• What you will do
Use the entries below and reproduce exactly the lines from the one containing "Q: What does ML-r2SCAN+rVV10 give for non-crystalline aluminum" down to the one containing "A: The Young's modulus is 36.6 GPa.", both of them included.

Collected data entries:
Q: What does ML-r2SCAN+rVV10 give for amorphous Ta42Ga36Bi22 oxide (remark: a learned potential made the glass)?
A: The Young's modulus is 77 GPa.

Q: What does ML-r2SCAN+rVV10 give for non-crystalline AlZrON (34.6 at.% Al, 9.2 at.% Zr, 28.1 at.% O and 28.1 at.% N) (remark: a learned potential made the glass)?
A: The Young's modulus is 178 GPa.

Task: estimate the ML-r2SCAN+rVV10 result for non-crystalline Si-N-O (38 at.% N and 7 at.% O, balance Si, ρ = 2.326 g/cm³) (remark: a learned potential made the glass).
Answer: Young's modulus 137 GPa

Q: What does ML-r2SCAN+rVV10 give for non-crystalline SiC0.562 (ρ = 2.324 g/cm³) (remark: a learned potential made the glass)?
A: The Young's modulus is 152 GPa.

Task: estimate the ML-r2SCAN+rVV10 result for non-crystalline IGTO (Sn:In:Ga = 42:36:22) (remark: a learned potential made the glass).
Answer: Young's modulus 120 GPa

Q: What does ML-r2SCAN+rVV10 give for non-crystalline Sb-Se-Te-Ge (10 at.% Se, 10 at.% Te and 6 at.% Ge, balance Sb) (remark: a learned potential made the glass)?
A: The Young's modulus is 29.2 GPa.

Q: What does ML-r2SCAN+rVV10 give for amorphous Hf86Al8Zr6 oxide (remark: a learned potential made the glass)?
A: The Young's modulus is 152 GPa.

Q: What does ML-r2SCAN+rVV10 give for non-crystalline aluminum zirconium silicon oxide (Zr/(Al+Zr+Si) = 0.35, Si/(Al+Zr+Si) = 0.17) (remark: a learned potential made the glass)?
A: The Young's modulus is 127 GPa.

Q: What does ML-r2SCAN+rVV10 give for non-crystalline barium bismuth oxide (Ba0.88Bi0.12O1.06) (remark: a learned potential made the glass)?
A: The Young's modulus is 36.6 GPa.

Task: estimate the ML-r2SCAN+rVV10 result for amorphous B67O15C11N7 at 2.025 g/cm³ (remark: a learned potential made the glass).
Answer: Young's modulus 187 GPa

Q: What does ML-r2SCAN+rVV10 give for non-crystalline Se-S-P (14 at.% S and 8 at.% P, balance Se) (remark: a learned potential made the glass)?
A: The Young's modulus is 11.6 GPa.

Task: estimate the ML-r2SCAN+rVV10 result for non-crystalline tantalum lead oxide (Pb/(Ta+Pb) = 0.32) (remark: a learned potential made the glass).
Answer: Young's modulus 60 GPa

Q: What does ML-DFT-r2SCAN give for a-Ni-B-Bi (31 at.% B and 7 at.% Bi, balance Ni) (remark: a learned potential made the glass; the modulus is about 15% above a fully relaxed glass's)?
A: The Young's modulus is 124 GPa.

Task: estimate the ML-r2SCAN+rVV10 result for non-crystalline Ge-Se-Te-Sb (24 at.% Se, 12 at.% Te and 10 at.% Sb, balance Ge) (remark: a learned potential made the glass).
Answer: Young's modulus 38.8 GPa

Q: What does ML-r2SCAN+rVV10 give for amorphous Pb49Si33Ge18 oxide (remark: a learned potential made the glass)?
A: The Young's modulus is 41.2 GPa.

Task: estimate the ML-r2SCAN+rVV10 result for non-crystalline Al-H (12 at.% H, balance Al, ρ = 2.335 g/cm³) (remark: a learned potential made the glass).
Answer: Young's modulus 102 GPa

Q: What does ML-r2SCAN+rVV10 give for non-crystalline AlON (43.2 at.% Al, 40.9 at.% O and 15.9 at.% N) (remark: a learned potential made the glass)?
A: The Young's modulus is 185 GPa.

Task: estimate the ML-r2SCAN+rVV10 result for non-crystalline H-P-N (44 at.% P and 6 at.% N, balance H, ρ = 1.798 g/cm³) (remark: a learned potential made the glass).
Answer: Young's modulus 35.6 GPa

Q: What does ML-r2SCAN+rVV10 give for non-crystalline CaAlSiON (18.8 at.% Ca, 13.9 at.% Al, 12.1 at.% Si, 38.1 at.% O and 17.1 at.% N) (remark: a learned potential made the glass)?
A: The Young's modulus is 108 GPa.

Q: What does ML-r2SCAN+rVV10 give for non-crystalline hafnium aluminum tungsten oxide (Al/(Hf+Al+W) = 0.25, W/(Hf+Al+W) = 0.13) (remark: a learned potential made the glass)?
A: The Young's modulus is 125 GPa.

Task: estimate the ML-r2SCAN+rVV10 result for amorphous Sn60Ga29Al11 oxide (remark: a learned potential made the glass).
Answer: Young's modulus 134 GPa

Task: estimate the ML-r2SCAN+rVV10 result for non-crystalline germanium tin indium hafnium oxide (Sn/(Ge+Sn+In+Hf) = 0.3, In/(Ge+Sn+In+Hf) = 0.24, Hf/(Ge+Sn+In+Hf) = 0.13) (remark: a learned potential made the glass).
Answer: Young's modulus 106 GPa

Task: estimate the ML-r2SCAN+rVV10 result for non-crystalline tin indium zirconium oxide (In/(Sn+In+Zr) = 0.31, Zr/(Sn+In+Zr) = 0.22) (remark: a learned potential made the glass).
Answer: Young's modulus 123 GPa

Task: estimate the ML-r2SCAN+rVV10 result for non-crystalline SiZrON (30.2 at.% Si, 6.2 at.% Zr, 45.2 at.% O and 18.4 at.% N) (remark: a learned potential made the glass).
Answer: Young's modulus 112 GPa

• Solution for this problem
Q: What does ML-r2SCAN+rVV10 give for non-crystalline aluminum zirconium silicon oxide (Zr/(Al+Zr+Si) = 0.35, Si/(Al+Zr+Si) = 0.17) (remark: a learned potential made the glass)?
A: The Young's modulus is 127 GPa.

Q: What does ML-r2SCAN+rVV10 give for non-crystalline barium bismuth oxide (Ba0.88Bi0.12O1.06) (remark: a learned potential made the glass)?
A: The Young's modulus is 36.6 GPa.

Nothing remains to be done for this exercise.